▶ EXERCISE REQUIREMENTS
The answer must consist of every line below that contains the word "hypothetical".

▶ RECORDS FOR THIS TASK
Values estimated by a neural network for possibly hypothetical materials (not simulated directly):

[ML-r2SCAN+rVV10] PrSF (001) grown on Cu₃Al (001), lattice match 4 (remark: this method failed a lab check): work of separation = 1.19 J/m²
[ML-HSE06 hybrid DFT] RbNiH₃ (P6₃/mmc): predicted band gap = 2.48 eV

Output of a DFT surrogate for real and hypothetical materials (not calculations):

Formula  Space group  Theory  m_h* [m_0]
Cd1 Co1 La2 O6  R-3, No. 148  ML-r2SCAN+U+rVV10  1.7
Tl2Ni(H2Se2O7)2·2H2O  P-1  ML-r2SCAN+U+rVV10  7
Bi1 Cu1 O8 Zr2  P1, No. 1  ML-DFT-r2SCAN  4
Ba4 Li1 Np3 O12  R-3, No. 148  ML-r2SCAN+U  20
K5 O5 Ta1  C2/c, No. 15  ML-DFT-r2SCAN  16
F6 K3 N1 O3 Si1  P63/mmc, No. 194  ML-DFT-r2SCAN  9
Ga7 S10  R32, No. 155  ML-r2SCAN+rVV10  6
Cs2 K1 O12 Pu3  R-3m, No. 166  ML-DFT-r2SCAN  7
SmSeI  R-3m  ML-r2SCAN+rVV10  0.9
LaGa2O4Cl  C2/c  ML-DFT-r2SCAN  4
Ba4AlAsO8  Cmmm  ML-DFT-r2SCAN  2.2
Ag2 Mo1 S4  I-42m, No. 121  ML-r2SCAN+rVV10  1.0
--
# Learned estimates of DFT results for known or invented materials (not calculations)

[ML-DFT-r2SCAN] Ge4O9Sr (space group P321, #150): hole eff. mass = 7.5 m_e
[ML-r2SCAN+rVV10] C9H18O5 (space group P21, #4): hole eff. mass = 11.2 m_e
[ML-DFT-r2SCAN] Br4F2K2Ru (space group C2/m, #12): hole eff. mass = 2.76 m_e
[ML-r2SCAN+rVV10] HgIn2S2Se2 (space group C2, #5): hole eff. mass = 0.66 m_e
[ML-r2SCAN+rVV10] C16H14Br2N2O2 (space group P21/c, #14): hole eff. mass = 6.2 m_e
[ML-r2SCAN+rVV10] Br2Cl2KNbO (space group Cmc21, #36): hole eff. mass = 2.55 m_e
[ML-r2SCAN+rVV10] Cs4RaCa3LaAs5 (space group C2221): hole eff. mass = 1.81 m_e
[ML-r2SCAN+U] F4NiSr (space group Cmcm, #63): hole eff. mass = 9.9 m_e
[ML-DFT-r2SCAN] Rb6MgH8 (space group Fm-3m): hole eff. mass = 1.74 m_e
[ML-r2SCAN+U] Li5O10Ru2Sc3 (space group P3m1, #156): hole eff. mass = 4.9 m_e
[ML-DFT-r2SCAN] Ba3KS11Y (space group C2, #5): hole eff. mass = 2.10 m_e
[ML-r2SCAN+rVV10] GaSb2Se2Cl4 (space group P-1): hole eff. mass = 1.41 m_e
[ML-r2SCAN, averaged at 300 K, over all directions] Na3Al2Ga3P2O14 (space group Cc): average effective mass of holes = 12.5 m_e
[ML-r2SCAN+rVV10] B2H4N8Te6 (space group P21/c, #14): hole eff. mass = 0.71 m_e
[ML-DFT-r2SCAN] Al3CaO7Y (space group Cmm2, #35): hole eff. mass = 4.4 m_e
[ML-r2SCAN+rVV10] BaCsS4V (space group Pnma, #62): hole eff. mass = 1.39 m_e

▶ WORKED SOLUTION
Values estimated by a neural network for possibly hypothetical materials (not simulated directly):
Output of a DFT surrogate for real and hypothetical materials (not calculations):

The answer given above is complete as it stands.